Task requirements.
Reproduce the section of the listing that begins at the line containing "orthorhombic Ag3AsS4(110) with" and finishes at the line containing "work of separation: 0.98 J/m²". Include both end lines and nothing beyond them.

Segment Start: Input data

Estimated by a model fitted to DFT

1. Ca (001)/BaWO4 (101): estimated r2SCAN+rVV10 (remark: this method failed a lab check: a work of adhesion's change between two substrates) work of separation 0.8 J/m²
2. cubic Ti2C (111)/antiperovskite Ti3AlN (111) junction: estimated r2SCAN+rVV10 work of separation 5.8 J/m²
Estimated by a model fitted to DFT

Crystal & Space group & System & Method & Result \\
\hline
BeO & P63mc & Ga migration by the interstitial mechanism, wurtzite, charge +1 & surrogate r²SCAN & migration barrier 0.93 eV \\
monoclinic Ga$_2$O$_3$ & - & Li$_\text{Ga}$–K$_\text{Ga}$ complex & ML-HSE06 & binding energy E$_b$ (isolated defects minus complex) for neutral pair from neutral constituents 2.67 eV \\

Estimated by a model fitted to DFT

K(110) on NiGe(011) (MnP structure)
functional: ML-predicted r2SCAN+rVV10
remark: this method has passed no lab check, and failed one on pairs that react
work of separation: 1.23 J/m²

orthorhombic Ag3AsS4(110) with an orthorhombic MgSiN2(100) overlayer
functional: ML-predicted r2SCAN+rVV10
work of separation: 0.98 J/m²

Segment End: Input data
Segment Start: Input data

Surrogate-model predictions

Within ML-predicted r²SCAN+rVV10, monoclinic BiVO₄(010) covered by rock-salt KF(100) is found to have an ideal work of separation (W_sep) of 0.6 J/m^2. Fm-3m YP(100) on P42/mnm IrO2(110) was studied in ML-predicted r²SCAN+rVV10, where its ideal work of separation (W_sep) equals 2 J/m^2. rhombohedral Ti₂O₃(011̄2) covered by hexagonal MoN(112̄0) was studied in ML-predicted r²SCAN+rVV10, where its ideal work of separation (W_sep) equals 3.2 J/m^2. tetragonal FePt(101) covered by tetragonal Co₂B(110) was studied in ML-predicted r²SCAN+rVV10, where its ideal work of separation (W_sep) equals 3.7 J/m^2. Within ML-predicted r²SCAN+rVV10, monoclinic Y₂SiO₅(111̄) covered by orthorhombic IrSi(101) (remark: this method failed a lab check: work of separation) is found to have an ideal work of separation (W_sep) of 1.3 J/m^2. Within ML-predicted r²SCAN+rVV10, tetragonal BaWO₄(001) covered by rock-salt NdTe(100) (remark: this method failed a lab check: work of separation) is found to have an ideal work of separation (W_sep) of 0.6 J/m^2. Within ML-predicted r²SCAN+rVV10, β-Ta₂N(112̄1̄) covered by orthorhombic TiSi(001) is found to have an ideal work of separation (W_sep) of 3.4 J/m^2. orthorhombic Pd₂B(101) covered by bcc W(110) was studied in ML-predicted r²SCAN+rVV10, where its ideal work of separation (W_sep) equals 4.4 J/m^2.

Segment End: Input data

Solution.
orthorhombic Ag3AsS4(110) with an orthorhombic MgSiN2(100) overlayer
functional: ML-predicted r2SCAN+rVV10
work of separation: 0.98 J/m²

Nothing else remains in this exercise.